> [Goal of the exercise]
Print, exactly as given, each line of the data from the line containing "r²SCAN+U run on CuMnF₄" up to and including its last line.

Start of Listed entries

HSEsol run on Cs2MgSe2 in Ibam finished: calculated E_gap = 3.2 eV
DFT-PBE run on CoAuS2 in R-3m finished: mean atomic volume = 17 Å^3/atom
DFT (r2SCAN) run on LaPt₃Ge₂ in P6/mmm, #191 finished: formation enthalpy = -0.7 eV per atom
r²SCAN+rVV10 run on NaNiRuF6 in P312 finished: crystallographic density D_x = 4.77 g cm⁻³, cohesive energy of the solid = 4.24 eV per atom
DFT (r2SCAN) run on ScRhSiH in Pnma, #62 finished: crystallographic density D_x = 6.01 g cm⁻³, cohesive energy of the solid = 4.99 eV per atom, density of states at the Fermi level = 0.53 per eV per atom
r²SCAN+rVV10 run on CaNi₄Sn in Cmmm, #65 finished: mean atomic volume = 15 Å^3/atom
hybrid DFT (HSE06) run on NaBiTc₂O₆ in R3, #146 finished: maximum atomic magnetic moment μ_max = 1.64 Bohr magnetons, spontaneous magnetization = 0.00 T, energetic preference for ferromagnetism over the lowest-lying alternative ordering = -178 meV per magnetic atom
hybrid DFT (HSE06) run on RbKPd in F4̄3m, #216 finished: calculated E_gap = 0.9 eV
hybrid DFT (HSE06) run on Bi₂Mn₂S₅ in R3̄m, #166 finished: maximum atomic magnetic moment μ_max = 4.23 Bohr magnetons, spontaneous magnetization = 0.00 T
r²SCAN+U run on CuMnF₄ in I4/mcm, #140 finished: crystallographic density D_x = 4.78 g cm⁻³, energy above the convex hull of competing phases = -5 meV atom⁻¹
r²SCAN+U run on GdCrO4 in I41/amd finished: crystallographic density D_x = 5.56 g cm⁻³, energy above the convex hull of competing phases = -6 meV atom⁻¹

End of Listed entries

> [Answer to this exercise]
r²SCAN+U run on CuMnF₄ in I4/mcm, #140 finished: crystallographic density D_x = 4.78 g cm⁻³, energy above the convex hull of competing phases = -5 meV atom⁻¹
r²SCAN+U run on GdCrO4 in I41/amd finished: crystallographic density D_x = 5.56 g cm⁻³, energy above the convex hull of competing phases = -6 meV atom⁻¹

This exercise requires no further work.